EXERCISE BRIEF — Each line of the data that includes the string "doubtful" is to be copied out.

DATASET RECORDS —
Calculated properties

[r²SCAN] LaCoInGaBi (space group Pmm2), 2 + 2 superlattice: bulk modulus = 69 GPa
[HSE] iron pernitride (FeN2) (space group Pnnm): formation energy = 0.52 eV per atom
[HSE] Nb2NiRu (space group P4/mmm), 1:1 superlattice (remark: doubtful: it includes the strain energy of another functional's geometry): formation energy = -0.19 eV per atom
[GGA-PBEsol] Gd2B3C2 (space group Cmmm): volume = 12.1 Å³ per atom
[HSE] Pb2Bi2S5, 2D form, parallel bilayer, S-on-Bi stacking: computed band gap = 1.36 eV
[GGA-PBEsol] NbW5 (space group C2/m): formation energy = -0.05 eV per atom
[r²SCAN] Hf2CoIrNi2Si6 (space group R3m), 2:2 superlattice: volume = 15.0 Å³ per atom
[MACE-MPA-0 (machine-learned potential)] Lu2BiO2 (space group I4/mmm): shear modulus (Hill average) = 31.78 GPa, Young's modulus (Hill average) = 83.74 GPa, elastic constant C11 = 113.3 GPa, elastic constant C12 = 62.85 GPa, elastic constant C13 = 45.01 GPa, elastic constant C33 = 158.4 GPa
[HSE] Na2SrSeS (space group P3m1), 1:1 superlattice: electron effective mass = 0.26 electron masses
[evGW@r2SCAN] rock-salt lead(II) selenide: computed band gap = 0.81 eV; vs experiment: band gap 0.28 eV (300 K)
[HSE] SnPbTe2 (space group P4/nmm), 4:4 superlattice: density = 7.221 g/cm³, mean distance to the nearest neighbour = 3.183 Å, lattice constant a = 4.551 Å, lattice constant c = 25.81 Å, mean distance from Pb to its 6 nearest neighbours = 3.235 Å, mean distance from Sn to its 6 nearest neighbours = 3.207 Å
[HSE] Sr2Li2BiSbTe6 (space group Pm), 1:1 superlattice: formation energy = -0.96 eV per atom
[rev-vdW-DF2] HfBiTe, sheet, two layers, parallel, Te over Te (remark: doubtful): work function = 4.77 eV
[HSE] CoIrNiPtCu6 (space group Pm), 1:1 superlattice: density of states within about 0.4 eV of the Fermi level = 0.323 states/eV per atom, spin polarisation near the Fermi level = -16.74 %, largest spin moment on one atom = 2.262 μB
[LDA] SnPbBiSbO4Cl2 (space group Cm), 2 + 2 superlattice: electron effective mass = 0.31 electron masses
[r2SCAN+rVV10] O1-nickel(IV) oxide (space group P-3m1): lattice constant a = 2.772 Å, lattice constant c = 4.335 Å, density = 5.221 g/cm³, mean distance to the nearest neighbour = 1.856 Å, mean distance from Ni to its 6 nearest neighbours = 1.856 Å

RESULT —
[HSE] Nb2NiRu (space group P4/mmm), 1:1 superlattice (remark: doubtful: it includes the strain energy of another functional's geometry): formation energy = -0.19 eV per atom
[rev-vdW-DF2] HfBiTe, sheet, two layers, parallel, Te over Te (remark: doubtful): work function = 4.77 eV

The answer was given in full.